Reproduce, from the line containing "it relaxed to" to the last line of the material, every line exactly.

══════════

{"formula": "Ba3Sr3P3ICl2", "sg": "Cm, #8", "case": "-1.2% biaxial strain in the (001) plane", "xc": "DFT-HSE06", "remark": "without LO-TO splitting", "highest phonon wavenumber at q = 0 (without LO–TO splitting) [1/cm]": 253}
{"formula": "Ba2LaRuO6", "sg": "P-1", "case": "+1% biaxial strain in the (100) plane", "xc": "MACE-MPA-0+D3(BJ) (machine-learned potential)", "remark": "not the ground state; without LO-TO splitting", "highest phonon wavenumber at q = 0 (without LO–TO splitting) [1/cm]": 711}
{"formula": "Cd4Pb2Se3STe2", "sg": "C2, #5", "xc": "DFT-PBEsol", "remark": "without LO-TO splitting", "highest phonon wavenumber at q = 0 (without LO–TO splitting) [1/cm]": 253}
{"formula": "Se2S", "sg": "C2, #5", "xc": "r2SCAN+D3(BJ)", "remark": "doubtful: it relaxed to a cell whose proportions differ from the given one's by over 8%; without LO-TO splitting", "highest phonon wavenumber at q = 0 (without LO–TO splitting) [1/cm]": 335}
{"formula": "NaCaAt3", "sg": "P6_3/mmc, #194", "case": "at 3 GPa", "xc": "r2SCAN+D3(BJ)-ATM", "remark": "without LO-TO splitting", "highest phonon wavenumber at q = 0 (without LO–TO splitting) [1/cm]": 279}
{"formula": "Sr2Zn3Al4Si", "sg": "P-4m2, #115", "xc": "MACE-MPA-0 (machine-learned potential)", "remark": "without LO-TO splitting", "highest phonon wavenumber at q = 0 (without LO–TO splitting) [1/cm]": 287}
{"formula": "Sc3GeTe2", "sg": "Immm, #71", "xc": "DFT-PBEsol", "remark": "without LO-TO splitting", "highest phonon wavenumber at q = 0 (without LO–TO splitting) [1/cm]": 250}
{"formula": "Ca4AsSeSCl", "sg": "I-4m2, #119", "case": "-1% uniaxial strain along [100]", "xc": "DFT-PBEsol", "remark": "without LO-TO splitting", "highest phonon wavenumber at q = 0 (without LO–TO splitting) [1/cm]": 233}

══════════

*Output for this exercise:*
{"formula": "Se2S", "sg": "C2, #5", "xc": "r2SCAN+D3(BJ)", "remark": "doubtful: it relaxed to a cell whose proportions differ from the given one's by over 8%; without LO-TO splitting", "highest phonon wavenumber at q = 0 (without LO–TO splitting) [1/cm]": 335}
{"formula": "NaCaAt3", "sg": "P6_3/mmc, #194", "case": "at 3 GPa", "xc": "r2SCAN+D3(BJ)-ATM", "remark": "without LO-TO splitting", "highest phonon wavenumber at q = 0 (without LO–TO splitting) [1/cm]": 279}
{"formula": "Sr2Zn3Al4Si", "sg": "P-4m2, #115", "xc": "MACE-MPA-0 (machine-learned potential)", "remark": "without LO-TO splitting", "highest phonon wavenumber at q = 0 (without LO–TO splitting) [1/cm]": 287}
{"formula": "Sc3GeTe2", "sg": "Immm, #71", "xc": "DFT-PBEsol", "remark": "without LO-TO splitting", "highest phonon wavenumber at q = 0 (without LO–TO splitting) [1/cm]": 250}
{"formula": "Ca4AsSeSCl", "sg": "I-4m2, #119", "case": "-1% uniaxial strain along [100]", "xc": "DFT-PBEsol", "remark": "without LO-TO splitting", "highest phonon wavenumber at q = 0 (without LO–TO splitting) [1/cm]": 233}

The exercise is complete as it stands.